▸ **The problem**:
Transcribe precisely, and only, the lines beginning at the line containing "-5.37 eV \\" and ending at the final line of the material below.

▸ **Stored data**:
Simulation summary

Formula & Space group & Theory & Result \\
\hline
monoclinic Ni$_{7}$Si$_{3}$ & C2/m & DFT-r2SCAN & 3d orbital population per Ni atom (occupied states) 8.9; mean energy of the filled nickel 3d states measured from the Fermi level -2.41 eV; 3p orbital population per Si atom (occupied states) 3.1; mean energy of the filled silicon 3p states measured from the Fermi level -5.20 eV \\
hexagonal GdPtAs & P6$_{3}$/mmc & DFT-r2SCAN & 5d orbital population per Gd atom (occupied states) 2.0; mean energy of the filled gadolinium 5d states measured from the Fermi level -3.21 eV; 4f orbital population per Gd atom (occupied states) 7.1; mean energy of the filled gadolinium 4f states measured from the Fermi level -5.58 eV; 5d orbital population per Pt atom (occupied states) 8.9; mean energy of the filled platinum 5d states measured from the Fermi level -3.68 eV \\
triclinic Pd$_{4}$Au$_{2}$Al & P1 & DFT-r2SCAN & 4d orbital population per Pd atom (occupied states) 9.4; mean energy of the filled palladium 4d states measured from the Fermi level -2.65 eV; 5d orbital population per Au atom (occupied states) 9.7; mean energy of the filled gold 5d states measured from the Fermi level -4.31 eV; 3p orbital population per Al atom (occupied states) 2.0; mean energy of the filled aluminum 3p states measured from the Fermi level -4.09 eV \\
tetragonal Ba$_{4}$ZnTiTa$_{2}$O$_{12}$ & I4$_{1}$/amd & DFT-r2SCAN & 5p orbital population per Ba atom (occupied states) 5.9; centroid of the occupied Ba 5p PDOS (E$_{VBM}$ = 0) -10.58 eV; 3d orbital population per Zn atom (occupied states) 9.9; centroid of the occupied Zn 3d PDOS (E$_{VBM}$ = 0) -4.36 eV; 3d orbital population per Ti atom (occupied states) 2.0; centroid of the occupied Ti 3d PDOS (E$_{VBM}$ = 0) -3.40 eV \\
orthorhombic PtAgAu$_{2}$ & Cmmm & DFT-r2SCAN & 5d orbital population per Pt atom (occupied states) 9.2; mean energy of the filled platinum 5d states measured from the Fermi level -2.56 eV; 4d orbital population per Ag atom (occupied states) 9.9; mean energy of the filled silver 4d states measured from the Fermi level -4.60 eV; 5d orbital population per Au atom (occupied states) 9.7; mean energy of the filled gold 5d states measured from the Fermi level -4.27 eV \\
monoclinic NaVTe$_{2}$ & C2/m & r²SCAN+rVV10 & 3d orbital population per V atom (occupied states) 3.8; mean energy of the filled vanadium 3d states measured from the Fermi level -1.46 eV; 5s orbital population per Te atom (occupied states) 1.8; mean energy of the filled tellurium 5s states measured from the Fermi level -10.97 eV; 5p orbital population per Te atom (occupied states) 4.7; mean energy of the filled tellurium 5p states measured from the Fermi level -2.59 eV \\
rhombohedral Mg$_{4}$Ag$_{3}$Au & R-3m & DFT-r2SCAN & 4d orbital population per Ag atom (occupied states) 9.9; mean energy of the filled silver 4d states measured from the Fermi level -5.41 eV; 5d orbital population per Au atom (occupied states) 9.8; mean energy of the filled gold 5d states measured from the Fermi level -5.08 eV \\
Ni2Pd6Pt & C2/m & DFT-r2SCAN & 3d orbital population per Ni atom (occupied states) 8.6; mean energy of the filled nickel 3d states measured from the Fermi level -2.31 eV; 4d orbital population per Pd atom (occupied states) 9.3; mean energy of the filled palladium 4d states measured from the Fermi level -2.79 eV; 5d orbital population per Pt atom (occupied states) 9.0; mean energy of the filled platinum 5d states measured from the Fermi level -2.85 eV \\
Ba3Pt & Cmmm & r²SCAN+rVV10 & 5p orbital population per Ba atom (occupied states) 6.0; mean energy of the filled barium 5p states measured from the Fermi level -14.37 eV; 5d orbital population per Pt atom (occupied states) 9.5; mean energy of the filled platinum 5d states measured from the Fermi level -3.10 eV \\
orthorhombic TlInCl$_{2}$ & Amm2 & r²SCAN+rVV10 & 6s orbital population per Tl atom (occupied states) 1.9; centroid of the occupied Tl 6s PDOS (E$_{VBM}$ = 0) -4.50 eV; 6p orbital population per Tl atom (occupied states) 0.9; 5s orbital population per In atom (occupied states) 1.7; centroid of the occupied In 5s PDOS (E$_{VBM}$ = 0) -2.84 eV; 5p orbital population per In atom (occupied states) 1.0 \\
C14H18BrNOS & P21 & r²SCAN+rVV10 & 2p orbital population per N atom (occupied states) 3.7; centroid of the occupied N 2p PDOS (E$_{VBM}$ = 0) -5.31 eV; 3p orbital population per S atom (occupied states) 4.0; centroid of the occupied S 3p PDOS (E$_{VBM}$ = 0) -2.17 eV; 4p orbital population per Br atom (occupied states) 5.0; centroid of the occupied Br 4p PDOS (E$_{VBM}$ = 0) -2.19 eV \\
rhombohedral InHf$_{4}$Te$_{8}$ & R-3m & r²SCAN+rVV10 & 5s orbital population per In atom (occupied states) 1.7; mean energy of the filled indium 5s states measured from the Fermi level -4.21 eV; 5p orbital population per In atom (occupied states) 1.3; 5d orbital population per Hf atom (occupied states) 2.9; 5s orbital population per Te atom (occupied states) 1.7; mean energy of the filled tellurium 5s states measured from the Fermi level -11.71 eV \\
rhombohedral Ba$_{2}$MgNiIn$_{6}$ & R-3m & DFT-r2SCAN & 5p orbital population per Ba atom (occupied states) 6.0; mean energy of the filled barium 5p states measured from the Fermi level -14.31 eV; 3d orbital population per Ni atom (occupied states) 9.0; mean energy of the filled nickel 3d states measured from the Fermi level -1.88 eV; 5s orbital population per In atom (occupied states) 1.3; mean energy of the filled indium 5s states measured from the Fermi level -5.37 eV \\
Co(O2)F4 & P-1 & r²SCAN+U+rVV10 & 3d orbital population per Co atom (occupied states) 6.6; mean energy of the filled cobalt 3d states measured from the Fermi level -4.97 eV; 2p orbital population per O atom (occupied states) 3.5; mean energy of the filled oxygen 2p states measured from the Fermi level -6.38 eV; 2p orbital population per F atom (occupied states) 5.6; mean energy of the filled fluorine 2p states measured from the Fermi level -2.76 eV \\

▸ **Result for this exercise**:
rhombohedral Ba$_{2}$MgNiIn$_{6}$ & R-3m & DFT-r2SCAN & 5p orbital population per Ba atom (occupied states) 6.0; mean energy of the filled barium 5p states measured from the Fermi level -14.31 eV; 3d orbital population per Ni atom (occupied states) 9.0; mean energy of the filled nickel 3d states measured from the Fermi level -1.88 eV; 5s orbital population per In atom (occupied states) 1.3; mean energy of the filled indium 5s states measured from the Fermi level -5.37 eV \\
Co(O2)F4 & P-1 & r²SCAN+U+rVV10 & 3d orbital population per Co atom (occupied states) 6.6; mean energy of the filled cobalt 3d states measured from the Fermi level -4.97 eV; 2p orbital population per O atom (occupied states) 3.5; mean energy of the filled oxygen 2p states measured from the Fermi level -6.38 eV; 2p orbital population per F atom (occupied states) 5.6; mean energy of the filled fluorine 2p states measured from the Fermi level -2.76 eV \\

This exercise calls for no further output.